• _Work instruction_:
Please copy exactly the lines from the top of the data through the line containing "Sn-doped orthorhombic Pbcn", and nothing else.

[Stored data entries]
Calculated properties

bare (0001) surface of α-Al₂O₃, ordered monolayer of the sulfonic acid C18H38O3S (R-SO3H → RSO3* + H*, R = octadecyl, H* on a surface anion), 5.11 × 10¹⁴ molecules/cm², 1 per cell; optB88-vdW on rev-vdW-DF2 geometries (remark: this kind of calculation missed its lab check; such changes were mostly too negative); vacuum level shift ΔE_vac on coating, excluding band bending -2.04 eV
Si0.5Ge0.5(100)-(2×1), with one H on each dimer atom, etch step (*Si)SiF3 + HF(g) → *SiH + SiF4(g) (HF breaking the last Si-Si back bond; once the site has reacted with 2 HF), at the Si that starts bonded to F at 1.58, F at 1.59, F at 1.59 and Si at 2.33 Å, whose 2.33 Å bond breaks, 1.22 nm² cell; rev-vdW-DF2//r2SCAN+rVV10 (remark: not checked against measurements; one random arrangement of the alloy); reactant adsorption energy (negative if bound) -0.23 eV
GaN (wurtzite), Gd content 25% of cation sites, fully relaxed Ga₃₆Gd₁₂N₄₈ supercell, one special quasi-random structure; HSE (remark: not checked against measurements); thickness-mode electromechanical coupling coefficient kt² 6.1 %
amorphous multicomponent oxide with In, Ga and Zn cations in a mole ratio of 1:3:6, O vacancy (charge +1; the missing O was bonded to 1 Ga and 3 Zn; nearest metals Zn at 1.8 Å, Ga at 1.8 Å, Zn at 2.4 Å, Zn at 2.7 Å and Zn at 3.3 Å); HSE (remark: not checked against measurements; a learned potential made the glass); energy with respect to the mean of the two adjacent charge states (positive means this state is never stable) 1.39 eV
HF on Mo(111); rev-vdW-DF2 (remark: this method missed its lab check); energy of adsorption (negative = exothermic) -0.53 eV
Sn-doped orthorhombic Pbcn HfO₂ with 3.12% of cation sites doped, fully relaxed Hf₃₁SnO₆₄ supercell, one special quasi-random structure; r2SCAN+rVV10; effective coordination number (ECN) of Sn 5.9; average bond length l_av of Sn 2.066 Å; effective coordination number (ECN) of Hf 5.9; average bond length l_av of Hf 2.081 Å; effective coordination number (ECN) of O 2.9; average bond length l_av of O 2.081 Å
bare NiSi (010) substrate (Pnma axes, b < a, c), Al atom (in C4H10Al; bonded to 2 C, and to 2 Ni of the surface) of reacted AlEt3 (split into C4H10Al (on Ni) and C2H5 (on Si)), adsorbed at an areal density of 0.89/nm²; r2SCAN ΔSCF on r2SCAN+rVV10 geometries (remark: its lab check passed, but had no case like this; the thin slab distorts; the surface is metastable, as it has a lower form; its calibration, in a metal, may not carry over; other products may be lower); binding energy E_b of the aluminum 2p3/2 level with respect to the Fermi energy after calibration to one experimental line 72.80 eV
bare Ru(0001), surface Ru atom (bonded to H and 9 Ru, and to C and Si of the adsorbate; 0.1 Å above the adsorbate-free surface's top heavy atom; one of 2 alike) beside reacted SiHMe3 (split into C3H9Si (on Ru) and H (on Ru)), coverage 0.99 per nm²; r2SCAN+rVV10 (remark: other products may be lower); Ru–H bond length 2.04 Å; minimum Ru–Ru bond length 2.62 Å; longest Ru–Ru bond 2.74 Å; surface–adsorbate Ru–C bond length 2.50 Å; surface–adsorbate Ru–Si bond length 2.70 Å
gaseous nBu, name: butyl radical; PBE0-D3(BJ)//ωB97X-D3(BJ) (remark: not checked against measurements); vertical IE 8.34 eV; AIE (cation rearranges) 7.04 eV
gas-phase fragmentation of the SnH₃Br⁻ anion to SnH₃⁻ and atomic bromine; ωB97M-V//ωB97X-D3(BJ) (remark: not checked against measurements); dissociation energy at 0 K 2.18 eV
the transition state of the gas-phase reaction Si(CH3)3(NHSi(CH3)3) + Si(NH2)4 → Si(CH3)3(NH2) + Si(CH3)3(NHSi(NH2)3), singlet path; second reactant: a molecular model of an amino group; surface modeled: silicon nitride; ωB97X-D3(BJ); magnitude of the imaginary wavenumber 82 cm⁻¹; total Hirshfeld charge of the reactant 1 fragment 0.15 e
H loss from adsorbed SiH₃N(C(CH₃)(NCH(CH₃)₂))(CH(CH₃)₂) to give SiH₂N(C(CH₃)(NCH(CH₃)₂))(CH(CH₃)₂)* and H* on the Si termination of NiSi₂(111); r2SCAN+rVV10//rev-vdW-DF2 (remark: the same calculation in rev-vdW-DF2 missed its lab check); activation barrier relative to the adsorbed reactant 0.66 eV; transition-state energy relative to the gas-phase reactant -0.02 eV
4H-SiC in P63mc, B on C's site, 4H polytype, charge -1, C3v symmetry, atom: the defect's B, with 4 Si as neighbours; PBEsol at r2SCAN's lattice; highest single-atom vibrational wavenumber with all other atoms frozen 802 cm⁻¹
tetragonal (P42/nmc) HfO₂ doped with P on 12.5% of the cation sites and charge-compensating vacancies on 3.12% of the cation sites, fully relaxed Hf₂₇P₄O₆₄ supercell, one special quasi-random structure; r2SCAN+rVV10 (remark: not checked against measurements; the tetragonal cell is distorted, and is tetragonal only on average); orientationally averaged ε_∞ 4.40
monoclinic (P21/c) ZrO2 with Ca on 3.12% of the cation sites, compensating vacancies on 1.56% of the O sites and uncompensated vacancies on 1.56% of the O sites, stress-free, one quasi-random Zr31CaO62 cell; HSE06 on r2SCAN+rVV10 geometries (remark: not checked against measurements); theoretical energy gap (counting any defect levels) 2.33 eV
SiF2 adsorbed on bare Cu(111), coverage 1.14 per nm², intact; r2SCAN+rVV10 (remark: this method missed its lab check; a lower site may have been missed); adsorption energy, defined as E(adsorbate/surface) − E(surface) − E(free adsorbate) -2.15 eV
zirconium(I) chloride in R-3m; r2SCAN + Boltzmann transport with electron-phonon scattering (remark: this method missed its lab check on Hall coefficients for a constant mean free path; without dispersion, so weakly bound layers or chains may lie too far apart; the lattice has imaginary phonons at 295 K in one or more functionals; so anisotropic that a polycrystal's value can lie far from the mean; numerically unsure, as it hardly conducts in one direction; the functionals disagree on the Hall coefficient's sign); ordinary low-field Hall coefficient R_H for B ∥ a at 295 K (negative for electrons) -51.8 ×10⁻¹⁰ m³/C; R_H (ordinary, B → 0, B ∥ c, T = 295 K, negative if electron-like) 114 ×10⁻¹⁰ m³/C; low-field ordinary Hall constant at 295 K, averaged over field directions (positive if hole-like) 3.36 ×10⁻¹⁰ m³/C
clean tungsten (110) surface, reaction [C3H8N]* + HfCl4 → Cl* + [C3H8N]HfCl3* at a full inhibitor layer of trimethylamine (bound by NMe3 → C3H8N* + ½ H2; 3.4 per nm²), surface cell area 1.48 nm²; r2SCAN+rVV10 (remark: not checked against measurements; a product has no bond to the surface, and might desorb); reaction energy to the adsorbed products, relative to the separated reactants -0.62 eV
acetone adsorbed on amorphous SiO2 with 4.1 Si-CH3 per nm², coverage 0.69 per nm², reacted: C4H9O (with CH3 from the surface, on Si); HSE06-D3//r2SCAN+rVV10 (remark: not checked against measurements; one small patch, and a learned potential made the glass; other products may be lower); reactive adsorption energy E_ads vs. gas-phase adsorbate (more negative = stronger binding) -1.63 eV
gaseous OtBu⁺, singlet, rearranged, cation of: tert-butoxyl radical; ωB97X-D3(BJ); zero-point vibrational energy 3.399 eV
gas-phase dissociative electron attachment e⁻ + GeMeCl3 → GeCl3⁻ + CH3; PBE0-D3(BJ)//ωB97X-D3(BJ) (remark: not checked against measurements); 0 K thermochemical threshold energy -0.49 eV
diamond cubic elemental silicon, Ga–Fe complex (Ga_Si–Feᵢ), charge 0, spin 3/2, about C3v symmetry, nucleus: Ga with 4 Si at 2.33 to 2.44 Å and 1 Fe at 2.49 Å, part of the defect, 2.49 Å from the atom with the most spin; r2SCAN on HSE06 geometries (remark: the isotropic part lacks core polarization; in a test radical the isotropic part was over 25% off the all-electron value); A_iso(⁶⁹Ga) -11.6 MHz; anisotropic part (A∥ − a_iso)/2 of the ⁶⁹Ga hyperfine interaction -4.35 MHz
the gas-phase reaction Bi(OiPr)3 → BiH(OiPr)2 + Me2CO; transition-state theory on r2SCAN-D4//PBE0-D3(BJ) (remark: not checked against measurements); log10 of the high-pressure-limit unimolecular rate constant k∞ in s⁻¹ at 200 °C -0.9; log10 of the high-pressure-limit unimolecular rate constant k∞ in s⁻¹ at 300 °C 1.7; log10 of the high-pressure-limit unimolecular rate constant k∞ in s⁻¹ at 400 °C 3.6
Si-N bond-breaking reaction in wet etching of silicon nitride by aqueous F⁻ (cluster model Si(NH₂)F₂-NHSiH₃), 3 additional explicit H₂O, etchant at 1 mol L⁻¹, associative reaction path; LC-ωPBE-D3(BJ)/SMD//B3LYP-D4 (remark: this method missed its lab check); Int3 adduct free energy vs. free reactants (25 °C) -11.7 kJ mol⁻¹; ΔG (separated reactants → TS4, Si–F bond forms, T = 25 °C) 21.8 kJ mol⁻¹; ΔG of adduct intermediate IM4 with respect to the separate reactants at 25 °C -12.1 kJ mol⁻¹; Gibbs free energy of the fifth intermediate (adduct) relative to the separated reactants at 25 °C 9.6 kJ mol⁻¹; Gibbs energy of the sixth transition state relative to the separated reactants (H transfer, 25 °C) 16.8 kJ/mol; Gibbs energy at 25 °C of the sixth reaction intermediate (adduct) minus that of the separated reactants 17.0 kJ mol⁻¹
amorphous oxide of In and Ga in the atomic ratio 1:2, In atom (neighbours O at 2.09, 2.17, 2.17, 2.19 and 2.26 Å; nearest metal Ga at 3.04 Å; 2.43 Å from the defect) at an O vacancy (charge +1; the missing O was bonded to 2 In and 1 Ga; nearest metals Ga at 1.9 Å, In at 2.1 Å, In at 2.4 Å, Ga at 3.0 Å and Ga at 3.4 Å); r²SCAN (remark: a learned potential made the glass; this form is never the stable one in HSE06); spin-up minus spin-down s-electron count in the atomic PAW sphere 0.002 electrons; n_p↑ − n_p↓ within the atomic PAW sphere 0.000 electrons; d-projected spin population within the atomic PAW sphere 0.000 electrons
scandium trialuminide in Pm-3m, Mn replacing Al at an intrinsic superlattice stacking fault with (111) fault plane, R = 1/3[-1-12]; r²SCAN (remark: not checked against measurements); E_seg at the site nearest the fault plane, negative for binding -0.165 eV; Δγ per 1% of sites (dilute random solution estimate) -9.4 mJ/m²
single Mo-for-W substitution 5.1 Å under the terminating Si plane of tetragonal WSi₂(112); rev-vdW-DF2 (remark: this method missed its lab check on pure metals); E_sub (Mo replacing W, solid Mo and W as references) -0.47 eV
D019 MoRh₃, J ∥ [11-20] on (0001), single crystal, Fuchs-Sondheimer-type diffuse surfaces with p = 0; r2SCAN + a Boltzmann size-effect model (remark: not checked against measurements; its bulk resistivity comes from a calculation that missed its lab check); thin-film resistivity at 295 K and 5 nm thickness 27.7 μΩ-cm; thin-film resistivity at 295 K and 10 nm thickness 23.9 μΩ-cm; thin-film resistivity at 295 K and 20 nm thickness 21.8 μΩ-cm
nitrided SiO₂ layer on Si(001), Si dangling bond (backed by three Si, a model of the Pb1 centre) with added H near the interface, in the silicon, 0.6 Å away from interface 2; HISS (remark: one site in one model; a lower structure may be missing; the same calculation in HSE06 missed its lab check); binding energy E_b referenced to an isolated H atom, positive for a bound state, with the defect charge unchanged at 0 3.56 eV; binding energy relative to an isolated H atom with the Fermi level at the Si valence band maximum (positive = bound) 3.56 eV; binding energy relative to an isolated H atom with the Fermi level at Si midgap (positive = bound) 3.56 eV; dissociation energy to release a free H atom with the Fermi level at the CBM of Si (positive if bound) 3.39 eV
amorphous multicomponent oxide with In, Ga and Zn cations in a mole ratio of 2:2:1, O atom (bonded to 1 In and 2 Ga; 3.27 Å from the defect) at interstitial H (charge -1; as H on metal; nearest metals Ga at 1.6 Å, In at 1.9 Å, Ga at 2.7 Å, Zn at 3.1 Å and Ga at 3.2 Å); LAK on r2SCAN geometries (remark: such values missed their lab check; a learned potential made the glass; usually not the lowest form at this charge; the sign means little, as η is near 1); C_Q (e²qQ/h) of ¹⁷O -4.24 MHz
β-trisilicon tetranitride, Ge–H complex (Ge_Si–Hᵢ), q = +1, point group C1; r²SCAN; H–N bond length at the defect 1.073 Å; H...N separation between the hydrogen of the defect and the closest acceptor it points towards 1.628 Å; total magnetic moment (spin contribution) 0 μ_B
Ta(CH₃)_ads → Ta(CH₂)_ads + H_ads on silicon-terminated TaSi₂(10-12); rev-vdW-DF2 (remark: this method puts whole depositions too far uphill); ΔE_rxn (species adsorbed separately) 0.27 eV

• _Written response_:
Calculated properties

bare (0001) surface of α-Al₂O₃, ordered monolayer of the sulfonic acid C18H38O3S (R-SO3H → RSO3* + H*, R = octadecyl, H* on a surface anion), 5.11 × 10¹⁴ molecules/cm², 1 per cell; optB88-vdW on rev-vdW-DF2 geometries (remark: this kind of calculation missed its lab check; such changes were mostly too negative); vacuum level shift ΔE_vac on coating, excluding band bending -2.04 eV
Si0.5Ge0.5(100)-(2×1), with one H on each dimer atom, etch step (*Si)SiF3 + HF(g) → *SiH + SiF4(g) (HF breaking the last Si-Si back bond; once the site has reacted with 2 HF), at the Si that starts bonded to F at 1.58, F at 1.59, F at 1.59 and Si at 2.33 Å, whose 2.33 Å bond breaks, 1.22 nm² cell; rev-vdW-DF2//r2SCAN+rVV10 (remark: not checked against measurements; one random arrangement of the alloy); reactant adsorption energy (negative if bound) -0.23 eV
GaN (wurtzite), Gd content 25% of cation sites, fully relaxed Ga₃₆Gd₁₂N₄₈ supercell, one special quasi-random structure; HSE (remark: not checked against measurements); thickness-mode electromechanical coupling coefficient kt² 6.1 %
amorphous multicomponent oxide with In, Ga and Zn cations in a mole ratio of 1:3:6, O vacancy (charge +1; the missing O was bonded to 1 Ga and 3 Zn; nearest metals Zn at 1.8 Å, Ga at 1.8 Å, Zn at 2.4 Å, Zn at 2.7 Å and Zn at 3.3 Å); HSE (remark: not checked against measurements; a learned potential made the glass); energy with respect to the mean of the two adjacent charge states (positive means this state is never stable) 1.39 eV
HF on Mo(111); rev-vdW-DF2 (remark: this method missed its lab check); energy of adsorption (negative = exothermic) -0.53 eV
Sn-doped orthorhombic Pbcn HfO₂ with 3.12% of cation sites doped, fully relaxed Hf₃₁SnO₆₄ supercell, one special quasi-random structure; r2SCAN+rVV10; effective coordination number (ECN) of Sn 5.9; average bond length l_av of Sn 2.066 Å; effective coordination number (ECN) of Hf 5.9; average bond length l_av of Hf 2.081 Å; effective coordination number (ECN) of O 2.9; average bond length l_av of O 2.081 Å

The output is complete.